PROMPT: Set down every entry again, exactly as it appears.

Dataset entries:
=-=-=-=-=
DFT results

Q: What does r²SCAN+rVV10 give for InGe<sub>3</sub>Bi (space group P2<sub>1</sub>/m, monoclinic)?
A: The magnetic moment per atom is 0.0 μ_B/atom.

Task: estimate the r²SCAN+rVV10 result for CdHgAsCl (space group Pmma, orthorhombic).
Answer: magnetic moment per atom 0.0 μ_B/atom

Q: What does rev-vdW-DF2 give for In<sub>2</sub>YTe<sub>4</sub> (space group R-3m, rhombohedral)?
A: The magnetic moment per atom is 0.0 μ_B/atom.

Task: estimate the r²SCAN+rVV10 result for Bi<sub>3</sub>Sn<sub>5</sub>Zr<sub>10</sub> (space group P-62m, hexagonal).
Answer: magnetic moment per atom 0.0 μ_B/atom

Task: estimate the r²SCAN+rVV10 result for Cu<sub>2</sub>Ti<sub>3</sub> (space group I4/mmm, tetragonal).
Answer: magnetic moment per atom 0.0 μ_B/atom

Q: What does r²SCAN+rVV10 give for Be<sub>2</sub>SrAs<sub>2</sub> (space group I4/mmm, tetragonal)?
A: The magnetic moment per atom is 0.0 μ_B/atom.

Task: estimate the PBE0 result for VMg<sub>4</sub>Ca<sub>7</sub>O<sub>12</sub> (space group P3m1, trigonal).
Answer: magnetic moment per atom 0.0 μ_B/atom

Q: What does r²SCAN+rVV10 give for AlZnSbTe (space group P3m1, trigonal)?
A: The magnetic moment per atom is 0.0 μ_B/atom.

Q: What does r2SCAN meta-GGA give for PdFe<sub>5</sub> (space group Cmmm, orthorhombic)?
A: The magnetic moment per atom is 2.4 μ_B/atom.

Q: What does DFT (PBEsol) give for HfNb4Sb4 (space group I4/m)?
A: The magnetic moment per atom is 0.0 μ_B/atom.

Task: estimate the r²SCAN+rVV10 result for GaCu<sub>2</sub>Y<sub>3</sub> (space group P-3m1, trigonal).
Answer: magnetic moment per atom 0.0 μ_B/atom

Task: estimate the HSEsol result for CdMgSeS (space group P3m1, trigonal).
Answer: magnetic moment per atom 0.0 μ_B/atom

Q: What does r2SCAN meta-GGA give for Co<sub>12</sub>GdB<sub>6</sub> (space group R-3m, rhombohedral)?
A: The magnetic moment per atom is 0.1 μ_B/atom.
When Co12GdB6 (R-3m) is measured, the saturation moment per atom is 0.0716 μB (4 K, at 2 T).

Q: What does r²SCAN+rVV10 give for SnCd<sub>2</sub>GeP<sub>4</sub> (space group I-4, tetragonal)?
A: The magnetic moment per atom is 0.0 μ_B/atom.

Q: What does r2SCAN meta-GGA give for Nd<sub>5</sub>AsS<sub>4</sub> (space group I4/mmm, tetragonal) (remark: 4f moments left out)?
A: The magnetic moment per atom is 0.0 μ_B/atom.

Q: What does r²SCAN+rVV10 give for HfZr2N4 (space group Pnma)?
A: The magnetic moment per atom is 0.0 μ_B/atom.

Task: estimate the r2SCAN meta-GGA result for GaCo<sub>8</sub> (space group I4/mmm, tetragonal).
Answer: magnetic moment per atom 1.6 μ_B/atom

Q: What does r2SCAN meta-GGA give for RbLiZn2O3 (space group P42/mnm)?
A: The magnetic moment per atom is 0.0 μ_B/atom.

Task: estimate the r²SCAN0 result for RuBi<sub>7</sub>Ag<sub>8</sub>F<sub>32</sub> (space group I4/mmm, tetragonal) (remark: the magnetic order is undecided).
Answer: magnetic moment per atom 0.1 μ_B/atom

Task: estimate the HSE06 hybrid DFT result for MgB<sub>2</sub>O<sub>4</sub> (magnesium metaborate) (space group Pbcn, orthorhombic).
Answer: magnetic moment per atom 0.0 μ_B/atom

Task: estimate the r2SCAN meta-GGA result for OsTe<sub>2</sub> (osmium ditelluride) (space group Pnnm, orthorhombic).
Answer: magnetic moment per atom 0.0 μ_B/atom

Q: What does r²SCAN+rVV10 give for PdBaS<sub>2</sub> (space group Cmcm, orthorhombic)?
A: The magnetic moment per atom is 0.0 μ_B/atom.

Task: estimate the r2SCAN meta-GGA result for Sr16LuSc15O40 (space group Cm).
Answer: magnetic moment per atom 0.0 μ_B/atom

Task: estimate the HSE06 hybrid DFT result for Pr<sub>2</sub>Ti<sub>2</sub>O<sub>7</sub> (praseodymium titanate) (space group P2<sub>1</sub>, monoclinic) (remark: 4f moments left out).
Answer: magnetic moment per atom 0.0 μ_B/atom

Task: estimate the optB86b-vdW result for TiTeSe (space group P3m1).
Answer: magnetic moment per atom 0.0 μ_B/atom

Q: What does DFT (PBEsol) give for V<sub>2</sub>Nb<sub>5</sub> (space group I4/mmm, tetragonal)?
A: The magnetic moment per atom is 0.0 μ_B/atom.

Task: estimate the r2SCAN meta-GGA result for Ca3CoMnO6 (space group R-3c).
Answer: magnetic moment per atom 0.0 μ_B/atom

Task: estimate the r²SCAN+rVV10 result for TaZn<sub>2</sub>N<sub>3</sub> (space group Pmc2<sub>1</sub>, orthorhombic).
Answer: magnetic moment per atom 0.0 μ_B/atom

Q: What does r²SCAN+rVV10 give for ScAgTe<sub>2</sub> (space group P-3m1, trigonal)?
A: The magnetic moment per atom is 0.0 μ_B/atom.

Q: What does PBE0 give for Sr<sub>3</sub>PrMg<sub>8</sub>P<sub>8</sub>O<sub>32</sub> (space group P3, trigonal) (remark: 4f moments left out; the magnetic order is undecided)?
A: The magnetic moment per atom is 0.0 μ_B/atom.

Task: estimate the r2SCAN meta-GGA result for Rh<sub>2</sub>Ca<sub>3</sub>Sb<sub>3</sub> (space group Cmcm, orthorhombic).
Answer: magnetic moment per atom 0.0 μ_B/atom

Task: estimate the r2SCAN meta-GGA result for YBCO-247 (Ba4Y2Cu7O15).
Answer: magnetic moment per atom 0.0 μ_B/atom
=-=-=-=-=
EXERCISE RESPONSE:
DFT results

Q: What does r²SCAN+rVV10 give for InGe<sub>3</sub>Bi (space group P2<sub>1</sub>/m, monoclinic)?
A: The magnetic moment per atom is 0.0 μ_B/atom.

Task: estimate the r²SCAN+rVV10 result for CdHgAsCl (space group Pmma, orthorhombic).
Answer: magnetic moment per atom 0.0 μ_B/atom

Q: What does rev-vdW-DF2 give for In<sub>2</sub>YTe<sub>4</sub> (space group R-3m, rhombohedral)?
A: The magnetic moment per atom is 0.0 μ_B/atom.

Task: estimate the r²SCAN+rVV10 result for Bi<sub>3</sub>Sn<sub>5</sub>Zr<sub>10</sub> (space group P-62m, hexagonal).
Answer: magnetic moment per atom 0.0 μ_B/atom

Task: estimate the r²SCAN+rVV10 result for Cu<sub>2</sub>Ti<sub>3</sub> (space group I4/mmm, tetragonal).
Answer: magnetic moment per atom 0.0 μ_B/atom

Q: What does r²SCAN+rVV10 give for Be<sub>2</sub>SrAs<sub>2</sub> (space group I4/mmm, tetragonal)?
A: The magnetic moment per atom is 0.0 μ_B/atom.

Task: estimate the PBE0 result for VMg<sub>4</sub>Ca<sub>7</sub>O<sub>12</sub> (space group P3m1, trigonal).
Answer: magnetic moment per atom 0.0 μ_B/atom

Q: What does r²SCAN+rVV10 give for AlZnSbTe (space group P3m1, trigonal)?
A: The magnetic moment per atom is 0.0 μ_B/atom.

Q: What does r2SCAN meta-GGA give for PdFe<sub>5</sub> (space group Cmmm, orthorhombic)?
A: The magnetic moment per atom is 2.4 μ_B/atom.

Q: What does DFT (PBEsol) give for HfNb4Sb4 (space group I4/m)?
A: The magnetic moment per atom is 0.0 μ_B/atom.

Task: estimate the r²SCAN+rVV10 result for GaCu<sub>2</sub>Y<sub>3</sub> (space group P-3m1, trigonal).
Answer: magnetic moment per atom 0.0 μ_B/atom

Task: estimate the HSEsol result for CdMgSeS (space group P3m1, trigonal).
Answer: magnetic moment per atom 0.0 μ_B/atom

Q: What does r2SCAN meta-GGA give for Co<sub>12</sub>GdB<sub>6</sub> (space group R-3m, rhombohedral)?
A: The magnetic moment per atom is 0.1 μ_B/atom.
When Co12GdB6 (R-3m) is measured, the saturation moment per atom is 0.0716 μB (4 K, at 2 T).

Q: What does r²SCAN+rVV10 give for SnCd<sub>2</sub>GeP<sub>4</sub> (space group I-4, tetragonal)?
A: The magnetic moment per atom is 0.0 μ_B/atom.

Q: What does r2SCAN meta-GGA give for Nd<sub>5</sub>AsS<sub>4</sub> (space group I4/mmm, tetragonal) (remark: 4f moments left out)?
A: The magnetic moment per atom is 0.0 μ_B/atom.

Q: What does r²SCAN+rVV10 give for HfZr2N4 (space group Pnma)?
A: The magnetic moment per atom is 0.0 μ_B/atom.

Task: estimate the r2SCAN meta-GGA result for GaCo<sub>8</sub> (space group I4/mmm, tetragonal).
Answer: magnetic moment per atom 1.6 μ_B/atom

Q: What does r2SCAN meta-GGA give for RbLiZn2O3 (space group P42/mnm)?
A: The magnetic moment per atom is 0.0 μ_B/atom.

Task: estimate the r²SCAN0 result for RuBi<sub>7</sub>Ag<sub>8</sub>F<sub>32</sub> (space group I4/mmm, tetragonal) (remark: the magnetic order is undecided).
Answer: magnetic moment per atom 0.1 μ_B/atom

Task: estimate the HSE06 hybrid DFT result for MgB<sub>2</sub>O<sub>4</sub> (magnesium metaborate) (space group Pbcn, orthorhombic).
Answer: magnetic moment per atom 0.0 μ_B/atom

Task: estimate the r2SCAN meta-GGA result for OsTe<sub>2</sub> (osmium ditelluride) (space group Pnnm, orthorhombic).
Answer: magnetic moment per atom 0.0 μ_B/atom

Q: What does r²SCAN+rVV10 give for PdBaS<sub>2</sub> (space group Cmcm, orthorhombic)?
A: The magnetic moment per atom is 0.0 μ_B/atom.

Task: estimate the r2SCAN meta-GGA result for Sr16LuSc15O40 (space group Cm).
Answer: magnetic moment per atom 0.0 μ_B/atom

Task: estimate the HSE06 hybrid DFT result for Pr<sub>2</sub>Ti<sub>2</sub>O<sub>7</sub> (praseodymium titanate) (space group P2<sub>1</sub>, monoclinic) (remark: 4f moments left out).
Answer: magnetic moment per atom 0.0 μ_B/atom

Task: estimate the optB86b-vdW result for TiTeSe (space group P3m1).
Answer: magnetic moment per atom 0.0 μ_B/atom

Q: What does DFT (PBEsol) give for V<sub>2</sub>Nb<sub>5</sub> (space group I4/mmm, tetragonal)?
A: The magnetic moment per atom is 0.0 μ_B/atom.

Task: estimate the r2SCAN meta-GGA result for Ca3CoMnO6 (space group R-3c).
Answer: magnetic moment per atom 0.0 μ_B/atom

Task: estimate the r²SCAN+rVV10 result for TaZn<sub>2</sub>N<sub>3</sub> (space group Pmc2<sub>1</sub>, orthorhombic).
Answer: magnetic moment per atom 0.0 μ_B/atom

Q: What does r²SCAN+rVV10 give for ScAgTe<sub>2</sub> (space group P-3m1, trigonal)?
A: The magnetic moment per atom is 0.0 μ_B/atom.

Q: What does PBE0 give for Sr<sub>3</sub>PrMg<sub>8</sub>P<sub>8</sub>O<sub>32</sub> (space group P3, trigonal) (remark: 4f moments left out; the magnetic order is undecided)?
A: The magnetic moment per atom is 0.0 μ_B/atom.

Task: estimate the r2SCAN meta-GGA result for Rh<sub>2</sub>Ca<sub>3</sub>Sb<sub>3</sub> (space group Cmcm, orthorhombic).
Answer: magnetic moment per atom 0.0 μ_B/atom

Task: estimate the r2SCAN meta-GGA result for YBCO-247 (Ba4Y2Cu7O15).
Answer: magnetic moment per atom 0.0 μ_B/atom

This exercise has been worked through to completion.